### What this task involves
Would you repeat all of the records underneath, exactly as written?

### Extracted entries
H -1.686 7.819 15.642
H -1.65 9.563 15.584
H 5.915 10.247 15.652
N 4.251 5.574 15.832
N 4.242 2.55 15.928
N 0.495 2.727 15.891
N 7.923 11.178 15.874
N 3.569 8.451 15.957
N 7.708 0.401 16.057
N 7.99 8.052 16.073
H 1.428 2.483 16.236
H 5.209 5.597 16.211
N 0.645 5.831 16.17
H 11.136 0.234 16.37
H 5.154 2.607 16.401
H 2.642 8.253 16.351
H 6.794 0.593 16.484
N 8.135 4.342 16.512
N 0.036 9.761 16.511
H 3.614 5.539 16.64
H 1.581 5.78 16.579
H 7.123 7.967 16.616
H -3.516 11.187 16.577
H 3.519 2.504 16.658
H -0.145 2.741 16.699
H 4.233 8.456 16.747
H 8.409 0.417 16.811
H 8.761 7.963 16.751
H -0.028 5.877 16.948
H 8.194 3.521 17.12
H 7.93 5.158 17.093
H 0.359 9.002 17.115
H -0.026 10.609 17.082

A slab (Al48H28N14Ti36), relaxed in rev-vdW-DF2 with the first 48 atoms held:
126
Lattice="12.1905 0 0 -4.0635 11.2331 0 0 0 25" pbc="T T F"
Al 0 1.404 6
Al 4.064 1.404 6
Al 8.127 1.404 6
Al 0 4.212 6
Al 4.064 4.212 6
Al 8.127 4.212 6
Al 0 7.021 6
Al 4.064 7.021 6
Al 8.127 7.021 6
Al 0 9.829 6
Al 4.064 9.829 6
Al 8.127 9.829 6
Ti 2.032 0 7.404
Ti 6.095 0 7.404
Ti 10.159 0 7.404
Ti 2.032 2.808 7.404
Ti 6.095 2.808 7.404
Ti 10.159 2.808 7.404
Ti -2.032 5.617 7.404
Ti 2.032 5.617 7.404
Ti 6.095 5.617 7.404
Ti -2.032 8.425 7.404
Ti 2.032 8.425 7.404
Ti 6.095 8.425 7.404
Al 0 1.404 8.808
Al 4.064 1.404 8.808
Al 8.127 1.404 8.808
Al 0 4.212 8.808
Al 4.064 4.212 8.808
Al 8.127 4.212 8.808
Al 0 7.021 8.808
Al 4.064 7.021 8.808
Al 8.127 7.021 8.808
Al 0 9.829 8.808
Al 4.064 9.829 8.808
Al 8.127 9.829 8.808
Ti 2.032 0 10.212
Ti 6.095 0 10.212
Ti 10.159 0 10.212
Ti 2.032 2.808 10.212
Ti 6.095 2.808 10.212
Ti 10.159 2.808 10.212
Ti -2.032 5.617 10.212
Ti 2.032 5.617 10.212
Ti 6.095 5.617 10.212
Ti -2.032 8.425 10.212
Ti 2.032 8.425 10.212
Ti 6.095 8.425 10.212
Al 4.087 1.438 11.574
Al 8.112 1.403 11.588
Al -0.017 4.166 11.638
Al 4.07 4.247 11.62
Al 8.136 4.231 11.622
Al -0.016 7.006 11.587
Al 4.061 7.019 11.64
Al 8.158 7.036 11.597
Al 0.013 9.828 11.593
Al 4.049 9.806 11.629
Al -0.014 1.377 11.669
Al 8.121 9.858 11.685
Ti 6.075 0.047 12.943
Ti 2.089 2.785 12.934
Ti 1.981 5.583 12.906
Ti 1.982 8.424 12.917
Ti 2.151 0.018 12.973
Ti 10.093 2.734 12.997
Ti 6.073 2.907 13.027
Ti 6.144 5.687 13.004
Ti 6.116 8.389 12.975
Ti -1.988 8.469 13.036
Ti 5.976 11.181 13.033
Ti -1.986 5.587 13.053
Al 0.116 7.103 14.346
Al 4.121 1.338 14.374
Al 8.027 1.481 14.376
Al 8.168 6.983 14.372
Al 0.07 1.441 14.481
Al 8.172 4.24 14.582
Al 3.805 7.018 14.555
N 5.731 4.229 14.748
N 10.453 4.24 14.747
Al 8.089 9.645 14.747
N -2.182 9.785 14.727
Al 0.576 9.85 14.698
Al 3.745 3.989 14.794
Al 0.287 4.458 14.764
N 5.651 9.822 14.786
Al 3.64 10.07 14.787
H 10.411 3.147 14.891
H 5.834 5.295 14.937
H 5.652 8.746 14.912
H -1.931 10.842 14.893
H 6.174 3.89 15.622
H -1.669 9.418 15.553
H 10.093 4.51 15.682
H 5.949 10.118 15.723
N 12.017 0.007 15.884
N 0.363 2.878 15.914
N 3.528 8.485 15.933
N 3.657 5.558 15.961
N 8.029 8.113 16.041
N 7.803 0.401 16.056
N 3.964 2.41 16.066
N 0.106 6.039 16.05
H 1.287 2.74 16.332
H 2.577 8.393 16.312
H 11.163 0.253 16.398
H 2.754 5.665 16.432
H 6.89 0.576 16.491
N 8.113 4.219 16.471
N 0.145 9.727 16.52
H 0.586 0.005 16.58
H 3.173 2.109 16.644
H -0.762 6.067 16.603
H 7.17 7.925 16.57
H 4.781 2.463 16.691
H -0.319 2.865 16.688
H 4.377 5.595 16.699
H 0.873 6.242 16.702
H 8.811 8.102 16.71
H 4.171 8.471 16.74
H 8.509 0.409 16.805
H 8.238 3.388 17.05
H 7.941 5.032 17.063
H 0.215 8.864 17.061
H 0.175 10.524 17.159

A slab (Al48H28N14Ti36), relaxed in rev-vdW-DF2 with the first 48 atoms held:
126
Lattice="12.1905 0 0 -4.0635 11.2331 0 0 0 25" pbc="T T F"
Al 0 1.404 6
Al 4.064 1.404 6
Al 8.127 1.404 6
Al 0 4.212 6
Al 4.064 4.212 6
Al 8.127 4.212 6
Al 0 7.021 6
Al 4.064 7.021 6
Al 8.127 7.021 6
Al 0 9.829 6
Al 4.064 9.829 6
Al 8.127 9.829 6
Ti 2.032 0 7.404
Ti 6.095 0 7.404
Ti 10.159 0 7.404
Ti 2.032 2.808 7.404
Ti 6.095 2.808 7.404
Ti 10.159 2.808 7.404
Ti -2.032 5.617 7.404
Ti 2.032 5.617 7.404
Ti 6.095 5.617 7.404
Ti -2.032 8.425 7.404
Ti 2.032 8.425 7.404
Ti 6.095 8.425 7.404
Al 0 1.404 8.808
Al 4.064 1.404 8.808
Al 8.127 1.404 8.808
Al 0 4.212 8.808
Al 4.064 4.212 8.808
Al 8.127 4.212 8.808
Al 0 7.021 8.808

### Solution
H -1.686 7.819 15.642
H -1.65 9.563 15.584
H 5.915 10.247 15.652
N 4.251 5.574 15.832
N 4.242 2.55 15.928
N 0.495 2.727 15.891
N 7.923 11.178 15.874
N 3.569 8.451 15.957
N 7.708 0.401 16.057
N 7.99 8.052 16.073
H 1.428 2.483 16.236
H 5.209 5.597 16.211
N 0.645 5.831 16.17
H 11.136 0.234 16.37
H 5.154 2.607 16.401
H 2.642 8.253 16.351
H 6.794 0.593 16.484
N 8.135 4.342 16.512
N 0.036 9.761 16.511
H 3.614 5.539 16.64
H 1.581 5.78 16.579
H 7.123 7.967 16.616
H -3.516 11.187 16.577
H 3.519 2.504 16.658
H -0.145 2.741 16.699
H 4.233 8.456 16.747
H 8.409 0.417 16.811
H 8.761 7.963 16.751
H -0.028 5.877 16.948
H 8.194 3.521 17.12
H 7.93 5.158 17.093
H 0.359 9.002 17.115
H -0.026 10.609 17.082

A slab (Al48H28N14Ti36), relaxed in rev-vdW-DF2 with the first 48 atoms held:
126
Lattice="12.1905 0 0 -4.0635 11.2331 0 0 0 25" pbc="T T F"
Al 0 1.404 6
Al 4.064 1.404 6
Al 8.127 1.404 6
Al 0 4.212 6
Al 4.064 4.212 6
Al 8.127 4.212 6
Al 0 7.021 6
Al 4.064 7.021 6
Al 8.127 7.021 6
Al 0 9.829 6
Al 4.064 9.829 6
Al 8.127 9.829 6
Ti 2.032 0 7.404
Ti 6.095 0 7.404
Ti 10.159 0 7.404
Ti 2.032 2.808 7.404
Ti 6.095 2.808 7.404
Ti 10.159 2.808 7.404
Ti -2.032 5.617 7.404
Ti 2.032 5.617 7.404
Ti 6.095 5.617 7.404
Ti -2.032 8.425 7.404
Ti 2.032 8.425 7.404
Ti 6.095 8.425 7.404
Al 0 1.404 8.808
Al 4.064 1.404 8.808
Al 8.127 1.404 8.808
Al 0 4.212 8.808
Al 4.064 4.212 8.808
Al 8.127 4.212 8.808
Al 0 7.021 8.808
Al 4.064 7.021 8.808
Al 8.127 7.021 8.808
Al 0 9.829 8.808
Al 4.064 9.829 8.808
Al 8.127 9.829 8.808
Ti 2.032 0 10.212
Ti 6.095 0 10.212
Ti 10.159 0 10.212
Ti 2.032 2.808 10.212
Ti 6.095 2.808 10.212
Ti 10.159 2.808 10.212
Ti -2.032 5.617 10.212
Ti 2.032 5.617 10.212
Ti 6.095 5.617 10.212
Ti -2.032 8.425 10.212
Ti 2.032 8.425 10.212
Ti 6.095 8.425 10.212
Al 4.087 1.438 11.574
Al 8.112 1.403 11.588
Al -0.017 4.166 11.638
Al 4.07 4.247 11.62
Al 8.136 4.231 11.622
Al -0.016 7.006 11.587
Al 4.061 7.019 11.64
Al 8.158 7.036 11.597
Al 0.013 9.828 11.593
Al 4.049 9.806 11.629
Al -0.014 1.377 11.669
Al 8.121 9.858 11.685
Ti 6.075 0.047 12.943
Ti 2.089 2.785 12.934
Ti 1.981 5.583 12.906
Ti 1.982 8.424 12.917
Ti 2.151 0.018 12.973
Ti 10.093 2.734 12.997
Ti 6.073 2.907 13.027
Ti 6.144 5.687 13.004
Ti 6.116 8.389 12.975
Ti -1.988 8.469 13.036
Ti 5.976 11.181 13.033
Ti -1.986 5.587 13.053
Al 0.116 7.103 14.346
Al 4.121 1.338 14.374
Al 8.027 1.481 14.376
Al 8.168 6.983 14.372
Al 0.07 1.441 14.481
Al 8.172 4.24 14.582
Al 3.805 7.018 14.555
N 5.731 4.229 14.748
N 10.453 4.24 14.747
Al 8.089 9.645 14.747
N -2.182 9.785 14.727
Al 0.576 9.85 14.698
Al 3.745 3.989 14.794
Al 0.287 4.458 14.764
N 5.651 9.822 14.786
Al 3.64 10.07 14.787
H 10.411 3.147 14.891
H 5.834 5.295 14.937
H 5.652 8.746 14.912
H -1.931 10.842 14.893
H 6.174 3.89 15.622
H -1.669 9.418 15.553
H 10.093 4.51 15.682
H 5.949 10.118 15.723
N 12.017 0.007 15.884
N 0.363 2.878 15.914
N 3.528 8.485 15.933
N 3.657 5.558 15.961
N 8.029 8.113 16.041
N 7.803 0.401 16.056
N 3.964 2.41 16.066
N 0.106 6.039 16.05
H 1.287 2.74 16.332
H 2.577 8.393 16.312
H 11.163 0.253 16.398
H 2.754 5.665 16.432
H 6.89 0.576 16.491
N 8.113 4.219 16.471
N 0.145 9.727 16.52
H 0.586 0.005 16.58
H 3.173 2.109 16.644
H -0.762 6.067 16.603
H 7.17 7.925 16.57
H 4.781 2.463 16.691
H -0.319 2.865 16.688
H 4.377 5.595 16.699
H 0.873 6.242 16.702
H 8.811 8.102 16.71
H 4.171 8.471 16.74
H 8.509 0.409 16.805
H 8.238 3.388 17.05
H 7.941 5.032 17.063
H 0.215 8.864 17.061
H 0.175 10.524 17.159

A slab (Al48H28N14Ti36), relaxed in rev-vdW-DF2 with the first 48 atoms held:
126
Lattice="12.1905 0 0 -4.0635 11.2331 0 0 0 25" pbc="T T F"
Al 0 1.404 6
Al 4.064 1.404 6
Al 8.127 1.404 6
Al 0 4.212 6
Al 4.064 4.212 6
Al 8.127 4.212 6
Al 0 7.021 6
Al 4.064 7.021 6
Al 8.127 7.021 6
Al 0 9.829 6
Al 4.064 9.829 6
Al 8.127 9.829 6
Ti 2.032 0 7.404
Ti 6.095 0 7.404
Ti 10.159 0 7.404
Ti 2.032 2.808 7.404
Ti 6.095 2.808 7.404
Ti 10.159 2.808 7.404
Ti -2.032 5.617 7.404
Ti 2.032 5.617 7.404
Ti 6.095 5.617 7.404
Ti -2.032 8.425 7.404
Ti 2.032 8.425 7.404
Ti 6.095 8.425 7.404
Al 0 1.404 8.808
Al 4.064 1.404 8.808
Al 8.127 1.404 8.808
Al 0 4.212 8.808
Al 4.064 4.212 8.808
Al 8.127 4.212 8.808
Al 0 7.021 8.808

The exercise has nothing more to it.